**EXERCISE OBJECTIVE**
Find "6.0, 454, 30.0" and "5.8, 159, 0.63" in the records below. Copy the lines holding them and every line between, exactly, and no others.

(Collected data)
Learned estimates of DFT results for known or invented materials (not simulated directly).

[ML-r²SCAN] Si₂Mo₆Pt (space group P2/m): Drude plasma energy ħΩ_p = 3.52 eV
[ML-r²SCAN] Sc₄Co₄N (space group C2/m): Drude plasma energy ħΩ_p = 1.91 eV
[ML-r²SCAN] V₁₂PtGe₃ (space group Pmmm): Drude plasma energy ħΩ_p = 2.06 eV
[ML-r²SCAN] Ba₂Lu₄Cd₅ (space group Fmmm): Drude plasma energy ħΩ_p = 2.58 eV
[ML-r²SCAN] Ir3GaAs2 (space group Pnma): Drude plasma energy ħΩ_p = 2.92 eV
[ML-r²SCAN] La₂Pd₄CuP₃ (space group P4̄m2): Drude plasma energy ħΩ_p = 3.48 eV
[ML-r²SCAN] LaThTe₆ (space group Amm2): Drude plasma energy ħΩ_p = 5.64 eV
[ML-r²SCAN, from the Fermi surface] Na10Sc3Ta9Nb6Cd2O45 (space group I4/mmm): average plasma frequency ωp = 2.42 eV
[ML-r²SCAN+rVV10] Ba₂MnScTe₅ (space group I4mm): Drude plasma energy ħΩ_p = 1.94 eV
[ML-r²SCAN] Ba₃Rh₄Co₂ (space group C2/m): Drude plasma energy ħΩ_p = 2.11 eV
[ML-r²SCAN] MgAl₂ (space group P6₃/mmc): Drude plasma energy ħΩ_p = 6.90 eV
[ML-r²SCAN] Ba₂Co₂Ge₂C (space group P1̄): Drude plasma energy ħΩ_p = 2.04 eV
[ML-r²SCAN] La₆AuCd₂ (space group Fmmm): Drude plasma energy ħΩ_p = 2.96 eV
[ML-r²SCAN] MgZrZnPt4Pb (space group F-43m): Drude plasma energy ħΩ_p = 4.85 eV
[ML-r²SCAN+rVV10] AgAuTe (space group C2/m): Drude plasma energy ħΩ_p = 2.00 eV
[ML-r²SCAN] TiNb₂Ni₁₈Mo₃ (space group P1̄): Drude plasma energy ħΩ_p = 2.38 eV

Estimates, from a fitted model

Columns: ML-estimated ionization energy IE [eV]; ML-estimated Debye temperature [K]; ML-estimated thermal conductivity [W/mK]
LaTlTe$_{2}$Rh$_{2}$Se$_{3}$ is 5.0, 188, 1.52
BaMg$_{2}$As$_{2}$ is 4.3, 318, 4.95
Eu$_{2}$BIC$_{2}$ is 3.8, 222, 3.35
In2SbP [I-42d] is 5.2, 241, 7.8
monoclinic Cu$_{1.89}$Li$_{0.11}$SnS$_{3}$ [#9] is 5.5, 283, 1.83
Ga$_{0.75}$Al$_{0.25}$P is 6.0, 454, 30.0
Sn3P4 [Fd-3m] is 5.2, 297, 4.95
cubic In$_{0.78}$Ga$_{0.22}$As [#216] is 5.3, 256, 8.8
tetragonal SrMgSeF [#129] is 4.9, 310, 3.48
Rb$_{6}$Tb$_{2}$OsCl$_{16}$ is 5.8, 159, 0.63
Cs$_{3}$I$_{2}$Cl is 6.3, 136, 0.77
magnesium germanium diphosphide is 5.7, 400, 21.5
H8O2S2I3BrN4 is 6.5, 173, 0.96
H$_{6}$PtCNCl$_{3}$ is 6.9, 201, 1.28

Output of a DFT surrogate for materials that may not exist (not first-principles results).

We ran ML-r²SCAN on terbium osmium germanide (TbOsGe2) [Pnma] and found that its √⟨v_F²⟩ is 3.35 ×10⁵ m/s.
# Machine-learning estimates for materials that may not exist (not first-principles results)

Calculations on the AlAs₀.₆₈₇₅P₀.₃₁₂₅–Si₀.₄₃₇₅Ge₀.₅₃₁₂₅Sn₀.₀₃₁₂₅ heterointerface, coherently strained to (001)-oriented Si₀.₅Ge₀.₅ with ML-HSE06+SOC (remark: this method failed a lab check) yield a band offset CBM(Si₀.₄₃₇₅Ge₀.₅₃₁₂₅Sn₀.₀₃₁₂₅) − CBM(AlAs₀.₆₈₇₅P₀.₃₁₂₅) of 0.1 eV.
Calculations on a-Bi₂O₃–TiO₂–Nb₂O₅ (45.2 mol% Bi₂O₃, 41.3 mol% TiO₂, 13.5 mol% Nb₂O₅) with ML-r²SCAN+rVV10 (remark: a learned potential made the glass) yield a formation energy per atom of -2.2 eV atom⁻¹.
Calculations on ZrTi₂O₅ (C2/c, no. 15) with ML-HSE06 yield a formation enthalpy of -3.3 eV atom⁻¹.
With ML-r²SCAN+rVV10 with HSE06 band edges, we obtain for TiN(001) on MgCO3(10−14) (calcite structure) an n-type Schottky barrier height of 1.4 eV.
Calculations on ordered Cs₁.₅Na₀.₅Se (Ibam, no. 72) with ML-r²SCAN+rVV10 (remark: without LO-TO splitting) yield a highest phonon wavenumber at q = 0 (without LO–TO splitting) of 176 1/cm.
Calculations on the a-HfO₂/crystalline NbZrN₂ interface, with 7 interfacial O atoms per nm² with ML-r2SCAN (remark: a learned potential made the glass; this method failed a lab check) yield an EWF of 4.7 eV.
Calculations on LaDyO₃ (lanthanum dysprosium oxide) (Pnma, no. 62) with ML-r2SCAN yield a bulk elastic modulus of 147 GPa.
With ML-r2SCAN, we obtain for Ba₆GaGe₂ (Immm, no. 71) an estimated band gap E_g of 0.0 eV.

Estimates, from a fitted model

For the model, the Cr-V-Au compound Cr$_{0.9}$V$_{0.1}$Au$_{4}$ gets an ML-estimated volume per atom of 16.40 Å³.

The ML-estimated volume per atom of Zn2FePt is generally given as 13.80 Å³ per atom.

For the Pr-Sn-Nb compound PrSnNb: ML-estimated atomic volume Ω ≈ 25 Å³

So the ML-estimated volume per atom of Ni2CrGa is 12.2 Å³.

HfK2PbSe4 is known to have a room-temperature ML-estimated volume per atom of 29 Å³.

If I recall correctly, Ru$_{3}$Ag$_{2}$Li$_{3}$K$_{2}$F$_{24}$ has an ML-estimated mean atomic volume of 13.42 Å³.

In the case of Tl$_{2}$NdTiP$_{3}$O$_{12}$, the room-temperature ML-estimated volume per atom is 15.6 Å³.

Chapter 3 focuses on F6I3In, with an ML-estimated mean atomic volume of 20 Å³.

**OUTPUT**
Ga$_{0.75}$Al$_{0.25}$P is 6.0, 454, 30.0
Sn3P4 [Fd-3m] is 5.2, 297, 4.95
cubic In$_{0.78}$Ga$_{0.22}$As [#216] is 5.3, 256, 8.8
tetragonal SrMgSeF [#129] is 4.9, 310, 3.48
Rb$_{6}$Tb$_{2}$OsCl$_{16}$ is 5.8, 159, 0.63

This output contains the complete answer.